__What you have to do__
Instruction for the data below: set down exactly the lines from the line with "Co₃TlAl₂ intermetallic &" to the line with "β-SiZr & Cmcm", inclusive, and no others.

__Collected data entries__
<<<<

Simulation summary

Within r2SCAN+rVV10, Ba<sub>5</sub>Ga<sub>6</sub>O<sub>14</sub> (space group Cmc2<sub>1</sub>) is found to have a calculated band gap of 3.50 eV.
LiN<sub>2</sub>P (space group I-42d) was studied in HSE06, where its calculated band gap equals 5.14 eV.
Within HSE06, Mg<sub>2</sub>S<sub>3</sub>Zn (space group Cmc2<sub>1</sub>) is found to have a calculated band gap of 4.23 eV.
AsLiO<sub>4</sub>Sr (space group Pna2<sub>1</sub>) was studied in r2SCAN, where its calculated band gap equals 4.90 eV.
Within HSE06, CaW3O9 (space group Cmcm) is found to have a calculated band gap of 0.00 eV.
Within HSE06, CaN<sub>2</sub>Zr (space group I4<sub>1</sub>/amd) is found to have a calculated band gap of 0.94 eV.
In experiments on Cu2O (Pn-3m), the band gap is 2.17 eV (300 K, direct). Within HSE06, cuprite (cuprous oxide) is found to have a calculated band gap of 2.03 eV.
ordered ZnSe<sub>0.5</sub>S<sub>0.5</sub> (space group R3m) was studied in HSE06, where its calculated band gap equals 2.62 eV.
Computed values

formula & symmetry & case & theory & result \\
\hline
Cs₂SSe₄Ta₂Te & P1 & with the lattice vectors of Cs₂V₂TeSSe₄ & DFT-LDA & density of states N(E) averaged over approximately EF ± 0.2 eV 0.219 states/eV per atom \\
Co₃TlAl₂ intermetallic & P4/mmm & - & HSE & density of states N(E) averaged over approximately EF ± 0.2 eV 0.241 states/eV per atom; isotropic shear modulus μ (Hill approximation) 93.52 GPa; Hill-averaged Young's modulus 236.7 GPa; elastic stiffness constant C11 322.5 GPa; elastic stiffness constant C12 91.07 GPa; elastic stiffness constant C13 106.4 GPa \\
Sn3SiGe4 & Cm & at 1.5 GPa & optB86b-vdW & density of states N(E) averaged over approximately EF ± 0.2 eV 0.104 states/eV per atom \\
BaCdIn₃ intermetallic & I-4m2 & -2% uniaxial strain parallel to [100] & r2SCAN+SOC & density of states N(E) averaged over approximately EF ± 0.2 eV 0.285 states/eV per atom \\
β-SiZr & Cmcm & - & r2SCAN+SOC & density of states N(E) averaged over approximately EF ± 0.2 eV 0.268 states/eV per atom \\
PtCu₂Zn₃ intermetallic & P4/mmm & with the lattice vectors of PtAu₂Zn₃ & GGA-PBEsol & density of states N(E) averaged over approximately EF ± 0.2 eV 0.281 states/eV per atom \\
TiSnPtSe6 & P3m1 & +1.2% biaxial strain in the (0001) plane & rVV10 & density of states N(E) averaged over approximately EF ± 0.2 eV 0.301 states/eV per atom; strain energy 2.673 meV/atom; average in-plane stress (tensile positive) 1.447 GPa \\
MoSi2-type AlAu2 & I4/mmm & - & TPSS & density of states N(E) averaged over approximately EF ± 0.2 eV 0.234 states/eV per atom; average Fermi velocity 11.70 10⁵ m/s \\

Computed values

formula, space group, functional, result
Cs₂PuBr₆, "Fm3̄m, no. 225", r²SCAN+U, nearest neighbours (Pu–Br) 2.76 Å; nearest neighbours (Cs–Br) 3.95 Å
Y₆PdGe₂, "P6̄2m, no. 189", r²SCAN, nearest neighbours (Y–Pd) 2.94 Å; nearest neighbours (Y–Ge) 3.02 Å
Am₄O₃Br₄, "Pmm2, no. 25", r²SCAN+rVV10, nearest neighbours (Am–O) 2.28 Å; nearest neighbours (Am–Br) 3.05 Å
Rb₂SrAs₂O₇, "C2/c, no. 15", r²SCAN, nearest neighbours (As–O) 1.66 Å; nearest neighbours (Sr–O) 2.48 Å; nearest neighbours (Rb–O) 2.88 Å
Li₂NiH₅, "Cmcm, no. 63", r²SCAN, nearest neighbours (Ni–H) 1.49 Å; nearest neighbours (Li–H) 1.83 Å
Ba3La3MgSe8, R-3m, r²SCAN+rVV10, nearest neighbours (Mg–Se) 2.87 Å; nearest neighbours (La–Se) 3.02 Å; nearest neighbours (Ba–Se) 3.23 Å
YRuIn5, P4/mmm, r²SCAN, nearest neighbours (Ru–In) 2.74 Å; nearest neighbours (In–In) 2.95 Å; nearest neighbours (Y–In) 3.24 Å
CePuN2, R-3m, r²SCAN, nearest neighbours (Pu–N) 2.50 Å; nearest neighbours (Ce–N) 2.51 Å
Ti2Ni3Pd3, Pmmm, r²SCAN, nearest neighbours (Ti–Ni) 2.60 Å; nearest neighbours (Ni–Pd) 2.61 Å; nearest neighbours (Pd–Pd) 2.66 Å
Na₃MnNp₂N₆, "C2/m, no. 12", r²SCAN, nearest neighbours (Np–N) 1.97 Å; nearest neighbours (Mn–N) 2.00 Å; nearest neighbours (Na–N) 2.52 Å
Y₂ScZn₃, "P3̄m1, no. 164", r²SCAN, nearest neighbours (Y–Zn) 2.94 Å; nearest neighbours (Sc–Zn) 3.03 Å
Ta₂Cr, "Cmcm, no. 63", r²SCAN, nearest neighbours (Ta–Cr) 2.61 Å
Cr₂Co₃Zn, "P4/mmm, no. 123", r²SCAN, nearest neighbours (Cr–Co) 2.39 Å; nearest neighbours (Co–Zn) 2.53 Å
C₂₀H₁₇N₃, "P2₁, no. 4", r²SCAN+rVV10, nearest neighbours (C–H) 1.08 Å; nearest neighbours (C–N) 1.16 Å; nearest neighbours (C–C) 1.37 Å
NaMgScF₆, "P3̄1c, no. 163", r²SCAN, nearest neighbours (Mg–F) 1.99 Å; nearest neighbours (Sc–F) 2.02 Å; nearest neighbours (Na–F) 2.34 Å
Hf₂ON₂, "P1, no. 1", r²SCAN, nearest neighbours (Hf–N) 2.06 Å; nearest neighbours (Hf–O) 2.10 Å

>>>>

__Written response__
Co₃TlAl₂ intermetallic & P4/mmm & - & HSE & density of states N(E) averaged over approximately EF ± 0.2 eV 0.241 states/eV per atom; isotropic shear modulus μ (Hill approximation) 93.52 GPa; Hill-averaged Young's modulus 236.7 GPa; elastic stiffness constant C11 322.5 GPa; elastic stiffness constant C12 91.07 GPa; elastic stiffness constant C13 106.4 GPa \\
Sn3SiGe4 & Cm & at 1.5 GPa & optB86b-vdW & density of states N(E) averaged over approximately EF ± 0.2 eV 0.104 states/eV per atom \\
BaCdIn₃ intermetallic & I-4m2 & -2% uniaxial strain parallel to [100] & r2SCAN+SOC & density of states N(E) averaged over approximately EF ± 0.2 eV 0.285 states/eV per atom \\
β-SiZr & Cmcm & - & r2SCAN+SOC & density of states N(E) averaged over approximately EF ± 0.2 eV 0.268 states/eV per atom \\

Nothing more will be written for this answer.